▶ Exercise requirements
Among the entries, which lines carry the string "SevenNet"? Copy each of them.

▶ Records to use
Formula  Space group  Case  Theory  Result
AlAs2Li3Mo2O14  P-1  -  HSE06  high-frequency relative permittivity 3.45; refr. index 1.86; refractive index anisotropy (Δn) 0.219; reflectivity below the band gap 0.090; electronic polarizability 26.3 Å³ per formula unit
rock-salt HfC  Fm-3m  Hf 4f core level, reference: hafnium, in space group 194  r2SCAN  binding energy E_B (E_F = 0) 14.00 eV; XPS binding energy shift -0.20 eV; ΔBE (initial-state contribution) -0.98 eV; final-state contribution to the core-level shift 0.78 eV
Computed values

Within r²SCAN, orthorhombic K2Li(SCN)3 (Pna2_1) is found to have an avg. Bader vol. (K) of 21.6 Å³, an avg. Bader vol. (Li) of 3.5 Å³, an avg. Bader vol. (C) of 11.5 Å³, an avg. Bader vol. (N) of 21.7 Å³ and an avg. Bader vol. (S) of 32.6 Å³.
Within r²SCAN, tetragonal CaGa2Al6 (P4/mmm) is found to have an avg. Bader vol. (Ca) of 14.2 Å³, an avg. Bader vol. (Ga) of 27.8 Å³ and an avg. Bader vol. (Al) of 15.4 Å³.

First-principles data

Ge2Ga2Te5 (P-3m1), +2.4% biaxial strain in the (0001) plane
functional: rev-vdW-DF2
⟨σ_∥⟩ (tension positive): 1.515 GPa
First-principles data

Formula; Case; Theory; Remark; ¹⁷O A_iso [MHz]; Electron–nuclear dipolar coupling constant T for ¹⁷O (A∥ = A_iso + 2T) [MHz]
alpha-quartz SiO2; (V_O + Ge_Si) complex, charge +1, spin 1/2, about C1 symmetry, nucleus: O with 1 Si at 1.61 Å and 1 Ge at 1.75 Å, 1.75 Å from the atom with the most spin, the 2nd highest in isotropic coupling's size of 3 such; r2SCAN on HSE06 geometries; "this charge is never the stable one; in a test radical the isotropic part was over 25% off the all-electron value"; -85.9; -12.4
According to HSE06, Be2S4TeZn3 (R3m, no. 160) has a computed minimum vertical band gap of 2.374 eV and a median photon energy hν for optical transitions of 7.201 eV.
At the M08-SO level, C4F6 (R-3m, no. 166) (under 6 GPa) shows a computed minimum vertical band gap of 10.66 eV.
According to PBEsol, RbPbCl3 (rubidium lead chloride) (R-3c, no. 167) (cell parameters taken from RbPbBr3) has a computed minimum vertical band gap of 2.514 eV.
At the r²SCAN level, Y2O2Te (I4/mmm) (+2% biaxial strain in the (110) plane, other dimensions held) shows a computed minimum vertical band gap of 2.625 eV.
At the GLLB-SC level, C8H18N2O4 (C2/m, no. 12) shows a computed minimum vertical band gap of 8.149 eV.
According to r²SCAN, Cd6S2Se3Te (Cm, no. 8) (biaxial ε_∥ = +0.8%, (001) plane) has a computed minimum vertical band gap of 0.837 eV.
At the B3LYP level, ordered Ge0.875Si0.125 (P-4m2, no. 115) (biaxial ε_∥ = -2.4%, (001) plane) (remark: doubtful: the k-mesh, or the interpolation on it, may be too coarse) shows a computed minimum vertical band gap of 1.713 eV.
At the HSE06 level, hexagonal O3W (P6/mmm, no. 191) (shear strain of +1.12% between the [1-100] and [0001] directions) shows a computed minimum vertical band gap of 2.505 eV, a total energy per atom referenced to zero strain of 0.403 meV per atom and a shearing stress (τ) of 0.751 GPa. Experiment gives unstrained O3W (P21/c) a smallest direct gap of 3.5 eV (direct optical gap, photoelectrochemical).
---
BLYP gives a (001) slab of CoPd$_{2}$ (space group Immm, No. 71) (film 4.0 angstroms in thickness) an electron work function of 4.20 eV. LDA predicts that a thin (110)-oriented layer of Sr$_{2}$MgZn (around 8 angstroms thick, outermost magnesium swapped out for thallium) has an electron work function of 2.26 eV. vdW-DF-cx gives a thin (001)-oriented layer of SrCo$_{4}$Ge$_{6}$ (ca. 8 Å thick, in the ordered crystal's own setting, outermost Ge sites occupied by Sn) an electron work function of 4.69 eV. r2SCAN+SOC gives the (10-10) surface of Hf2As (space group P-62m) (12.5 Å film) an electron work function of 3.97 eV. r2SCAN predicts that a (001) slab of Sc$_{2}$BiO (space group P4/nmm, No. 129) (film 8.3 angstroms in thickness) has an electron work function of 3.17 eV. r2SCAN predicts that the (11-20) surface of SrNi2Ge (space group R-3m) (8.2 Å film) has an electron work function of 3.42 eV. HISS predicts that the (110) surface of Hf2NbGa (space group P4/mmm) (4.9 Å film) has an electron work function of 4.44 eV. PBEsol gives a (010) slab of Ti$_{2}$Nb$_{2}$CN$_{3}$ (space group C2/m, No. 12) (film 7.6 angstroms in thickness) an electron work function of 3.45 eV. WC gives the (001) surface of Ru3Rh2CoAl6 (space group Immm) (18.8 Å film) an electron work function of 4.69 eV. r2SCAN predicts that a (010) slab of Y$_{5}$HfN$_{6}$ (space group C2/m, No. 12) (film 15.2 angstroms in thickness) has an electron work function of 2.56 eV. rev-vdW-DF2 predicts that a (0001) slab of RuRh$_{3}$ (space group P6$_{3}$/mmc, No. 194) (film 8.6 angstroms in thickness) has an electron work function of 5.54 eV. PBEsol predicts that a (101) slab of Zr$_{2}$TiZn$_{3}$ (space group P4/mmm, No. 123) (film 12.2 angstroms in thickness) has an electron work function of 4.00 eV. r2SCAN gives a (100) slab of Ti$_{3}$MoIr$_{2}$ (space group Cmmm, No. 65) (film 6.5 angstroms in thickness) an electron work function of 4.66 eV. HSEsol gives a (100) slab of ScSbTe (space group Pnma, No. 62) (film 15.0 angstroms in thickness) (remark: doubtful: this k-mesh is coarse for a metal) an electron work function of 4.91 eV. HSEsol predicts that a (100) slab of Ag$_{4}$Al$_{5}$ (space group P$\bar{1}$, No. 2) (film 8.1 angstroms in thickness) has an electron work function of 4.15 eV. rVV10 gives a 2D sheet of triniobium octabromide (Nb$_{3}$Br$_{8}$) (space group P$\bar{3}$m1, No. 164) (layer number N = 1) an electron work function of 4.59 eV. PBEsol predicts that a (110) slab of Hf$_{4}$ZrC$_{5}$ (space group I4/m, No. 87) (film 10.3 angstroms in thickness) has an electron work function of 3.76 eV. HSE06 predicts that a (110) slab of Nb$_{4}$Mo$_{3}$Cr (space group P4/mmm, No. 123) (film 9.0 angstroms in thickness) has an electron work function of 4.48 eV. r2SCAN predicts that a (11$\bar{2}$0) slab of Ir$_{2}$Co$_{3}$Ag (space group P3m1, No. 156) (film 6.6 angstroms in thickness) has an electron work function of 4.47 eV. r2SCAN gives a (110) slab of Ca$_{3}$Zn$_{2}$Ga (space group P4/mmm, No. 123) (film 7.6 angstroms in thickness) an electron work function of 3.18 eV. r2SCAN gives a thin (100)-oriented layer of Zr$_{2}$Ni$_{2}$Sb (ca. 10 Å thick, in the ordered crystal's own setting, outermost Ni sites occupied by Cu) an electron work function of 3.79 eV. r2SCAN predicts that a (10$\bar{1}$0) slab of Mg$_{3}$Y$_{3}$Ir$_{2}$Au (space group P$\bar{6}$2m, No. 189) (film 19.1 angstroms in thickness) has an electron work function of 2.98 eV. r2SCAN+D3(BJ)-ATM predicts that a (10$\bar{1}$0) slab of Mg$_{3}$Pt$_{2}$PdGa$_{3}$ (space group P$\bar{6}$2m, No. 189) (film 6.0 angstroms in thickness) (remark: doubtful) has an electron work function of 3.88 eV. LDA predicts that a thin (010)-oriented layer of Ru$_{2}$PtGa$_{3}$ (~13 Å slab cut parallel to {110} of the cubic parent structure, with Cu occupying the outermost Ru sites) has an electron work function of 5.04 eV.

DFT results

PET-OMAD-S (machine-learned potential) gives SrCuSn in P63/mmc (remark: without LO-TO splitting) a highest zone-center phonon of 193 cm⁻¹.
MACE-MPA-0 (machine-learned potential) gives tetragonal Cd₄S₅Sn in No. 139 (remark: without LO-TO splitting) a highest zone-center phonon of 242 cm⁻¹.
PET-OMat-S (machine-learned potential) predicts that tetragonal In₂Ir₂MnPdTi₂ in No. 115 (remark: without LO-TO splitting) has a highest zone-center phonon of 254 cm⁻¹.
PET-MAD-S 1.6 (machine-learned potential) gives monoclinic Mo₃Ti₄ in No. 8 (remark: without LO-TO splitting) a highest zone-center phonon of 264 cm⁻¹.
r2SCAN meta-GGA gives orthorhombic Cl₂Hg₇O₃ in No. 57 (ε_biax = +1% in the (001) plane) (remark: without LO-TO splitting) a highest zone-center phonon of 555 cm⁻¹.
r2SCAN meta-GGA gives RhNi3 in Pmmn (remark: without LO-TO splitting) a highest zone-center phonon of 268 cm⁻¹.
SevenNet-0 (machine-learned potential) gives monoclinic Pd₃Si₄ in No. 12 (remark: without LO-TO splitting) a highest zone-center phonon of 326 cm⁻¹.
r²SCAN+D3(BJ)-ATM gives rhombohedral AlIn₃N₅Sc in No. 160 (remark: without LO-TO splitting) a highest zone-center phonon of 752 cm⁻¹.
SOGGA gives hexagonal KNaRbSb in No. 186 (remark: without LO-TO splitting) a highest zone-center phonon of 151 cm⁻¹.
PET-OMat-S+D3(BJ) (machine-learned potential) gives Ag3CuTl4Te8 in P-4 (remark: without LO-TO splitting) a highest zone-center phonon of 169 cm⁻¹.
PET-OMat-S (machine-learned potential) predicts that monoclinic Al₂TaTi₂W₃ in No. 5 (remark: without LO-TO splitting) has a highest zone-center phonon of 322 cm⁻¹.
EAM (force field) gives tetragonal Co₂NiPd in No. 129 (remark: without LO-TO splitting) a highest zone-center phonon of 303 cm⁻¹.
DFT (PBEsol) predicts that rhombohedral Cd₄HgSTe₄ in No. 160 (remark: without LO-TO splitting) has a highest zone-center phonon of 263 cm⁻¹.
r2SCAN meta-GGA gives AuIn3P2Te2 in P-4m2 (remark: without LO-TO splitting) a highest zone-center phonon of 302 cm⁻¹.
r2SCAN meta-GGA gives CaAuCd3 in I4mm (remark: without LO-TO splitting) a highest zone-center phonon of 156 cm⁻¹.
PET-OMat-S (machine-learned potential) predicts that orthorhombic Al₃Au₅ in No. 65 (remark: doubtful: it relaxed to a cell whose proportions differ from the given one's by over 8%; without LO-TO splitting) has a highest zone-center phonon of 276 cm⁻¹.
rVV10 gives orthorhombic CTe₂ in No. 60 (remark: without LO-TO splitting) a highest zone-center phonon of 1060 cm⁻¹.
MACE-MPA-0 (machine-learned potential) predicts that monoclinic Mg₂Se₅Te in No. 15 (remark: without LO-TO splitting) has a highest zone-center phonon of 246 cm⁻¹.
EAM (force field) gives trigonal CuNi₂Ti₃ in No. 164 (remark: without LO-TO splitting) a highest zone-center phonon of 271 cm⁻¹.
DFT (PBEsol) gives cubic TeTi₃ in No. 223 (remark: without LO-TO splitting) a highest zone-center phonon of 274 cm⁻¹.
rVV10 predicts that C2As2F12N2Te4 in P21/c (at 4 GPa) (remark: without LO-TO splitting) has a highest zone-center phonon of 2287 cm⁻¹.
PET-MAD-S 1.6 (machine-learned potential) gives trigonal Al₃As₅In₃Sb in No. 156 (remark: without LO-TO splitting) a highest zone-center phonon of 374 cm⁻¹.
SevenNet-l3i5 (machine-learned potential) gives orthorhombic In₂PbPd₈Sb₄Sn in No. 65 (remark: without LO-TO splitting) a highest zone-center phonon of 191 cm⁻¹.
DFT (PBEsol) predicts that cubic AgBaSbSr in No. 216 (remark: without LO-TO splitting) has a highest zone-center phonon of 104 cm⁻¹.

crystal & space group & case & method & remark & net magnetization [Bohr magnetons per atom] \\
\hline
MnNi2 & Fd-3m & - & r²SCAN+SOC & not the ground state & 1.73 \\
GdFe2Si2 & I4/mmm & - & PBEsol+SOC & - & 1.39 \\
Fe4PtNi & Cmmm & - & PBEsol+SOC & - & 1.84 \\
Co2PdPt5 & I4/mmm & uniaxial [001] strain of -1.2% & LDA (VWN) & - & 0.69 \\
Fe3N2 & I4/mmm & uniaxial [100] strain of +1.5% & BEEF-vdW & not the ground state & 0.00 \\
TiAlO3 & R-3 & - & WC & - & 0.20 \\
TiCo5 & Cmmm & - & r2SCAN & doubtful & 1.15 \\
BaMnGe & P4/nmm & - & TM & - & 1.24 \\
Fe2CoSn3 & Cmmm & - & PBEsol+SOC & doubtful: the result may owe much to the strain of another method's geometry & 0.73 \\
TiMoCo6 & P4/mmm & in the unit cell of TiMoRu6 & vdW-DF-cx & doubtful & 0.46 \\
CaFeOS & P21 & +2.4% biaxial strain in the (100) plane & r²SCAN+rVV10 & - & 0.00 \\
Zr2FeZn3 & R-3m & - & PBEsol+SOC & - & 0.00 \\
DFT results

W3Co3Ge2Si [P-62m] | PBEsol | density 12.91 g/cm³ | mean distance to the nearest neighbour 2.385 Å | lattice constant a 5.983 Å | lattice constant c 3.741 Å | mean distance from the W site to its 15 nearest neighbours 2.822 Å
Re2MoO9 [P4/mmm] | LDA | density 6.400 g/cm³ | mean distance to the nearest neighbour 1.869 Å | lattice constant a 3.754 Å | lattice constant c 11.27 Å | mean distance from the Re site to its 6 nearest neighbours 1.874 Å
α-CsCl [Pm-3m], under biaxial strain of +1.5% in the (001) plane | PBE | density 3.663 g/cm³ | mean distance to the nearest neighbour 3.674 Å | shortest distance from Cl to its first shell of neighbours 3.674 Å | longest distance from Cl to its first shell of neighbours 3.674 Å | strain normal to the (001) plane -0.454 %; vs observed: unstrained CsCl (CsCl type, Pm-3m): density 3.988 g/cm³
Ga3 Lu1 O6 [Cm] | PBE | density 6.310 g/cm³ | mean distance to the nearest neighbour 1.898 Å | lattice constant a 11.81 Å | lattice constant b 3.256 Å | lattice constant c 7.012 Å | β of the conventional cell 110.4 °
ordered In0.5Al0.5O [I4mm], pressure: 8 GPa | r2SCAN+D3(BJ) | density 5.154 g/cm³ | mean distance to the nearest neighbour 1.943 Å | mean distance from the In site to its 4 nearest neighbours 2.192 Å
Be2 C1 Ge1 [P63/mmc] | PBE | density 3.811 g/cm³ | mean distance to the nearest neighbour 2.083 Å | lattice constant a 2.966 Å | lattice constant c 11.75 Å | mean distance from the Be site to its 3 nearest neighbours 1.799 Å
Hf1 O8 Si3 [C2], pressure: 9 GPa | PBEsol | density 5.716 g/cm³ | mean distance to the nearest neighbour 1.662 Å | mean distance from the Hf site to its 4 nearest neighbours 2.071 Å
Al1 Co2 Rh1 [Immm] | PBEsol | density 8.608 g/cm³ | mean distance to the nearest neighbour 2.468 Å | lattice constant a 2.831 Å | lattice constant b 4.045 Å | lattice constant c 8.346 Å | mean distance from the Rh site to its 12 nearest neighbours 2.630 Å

▶ Response for this exercise
SevenNet-0 (machine-learned potential) gives monoclinic Pd₃Si₄ in No. 12 (remark: without LO-TO splitting) a highest zone-center phonon of 326 cm⁻¹.
SevenNet-l3i5 (machine-learned potential) gives orthorhombic In₂PbPd₈Sb₄Sn in No. 65 (remark: without LO-TO splitting) a highest zone-center phonon of 191 cm⁻¹.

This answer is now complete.